### WHAT YOU SHOULD DO
Write out the data below exactly, beginning with the first line and ending once the line that has "0.00 μB/atom |" is written.

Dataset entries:
-- -- --

| Compound | Symmetry | Functional | Result |
|---|---|---|---|
| Fe2Co2RhIr3 | P-6m2 | r²SCAN | calculated band gap 0.00 eV |
| TiSiAs | I4/mmm | r²SCAN | bulk modulus B0 132 GPa |
| Mg3(O2)4 | R-3m | HSE | calculated band gap 0.08 eV |
| LiAs2O3Cl | P6mm | r2SCAN+rVV10 | total magnetic moment per atom 0.00 μB/atom |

{"compound": "pristine W(110)", "system": "W atom (in F5W; bonded to 5 F, and to 2 W of the surface) of the adsorbed product of the step WF6 → WF5* + F*, adsorbed at a surface density of 0.88 × 10¹⁴ per cm²", "method": "RPBE ΔSCF on r²SCAN+rVV10 geometries", "remark": "its lab check passed, but had no case like this; the product may have lower forms; less sure for a transition metal in a compound", "W 4f7/2 core-level binding energy relative to EF (calibrated against one experimental peak) [eV]": 32.73, "binding energy offset of the tungsten 4f7/2 photoemission peak from the substrate's own peak [eV]": 1.34}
First-principles data

formula; space group; method; computed optical absorption onset relative to E_g [eV]; threshold energy for direct absorption of 10 per micrometer [eV]; α_direct at λ = 589 nm [per μm]; photovoltaic efficiency limit of a 0.5 μm film from direct optical transitions [%]
monoclinic C₁₁H₁₅N₅O₆; P2₁; r2SCAN+rVV10 shifted to the HSE06 gap; 0.00; 2.86; 0.00; 5.3
K2Sc2SnSe6; C2/m; r2SCAN+rVV10 shifted to the HSE06 gap; 0.39; 2.16; 9.1; 19.6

-- -- --

### PROBLEM SOLUTION
| Compound | Symmetry | Functional | Result |
|---|---|---|---|
| Fe2Co2RhIr3 | P-6m2 | r²SCAN | calculated band gap 0.00 eV |
| TiSiAs | I4/mmm | r²SCAN | bulk modulus B0 132 GPa |
| Mg3(O2)4 | R-3m | HSE | calculated band gap 0.08 eV |
| LiAs2O3Cl | P6mm | r2SCAN+rVV10 | total magnetic moment per atom 0.00 μB/atom |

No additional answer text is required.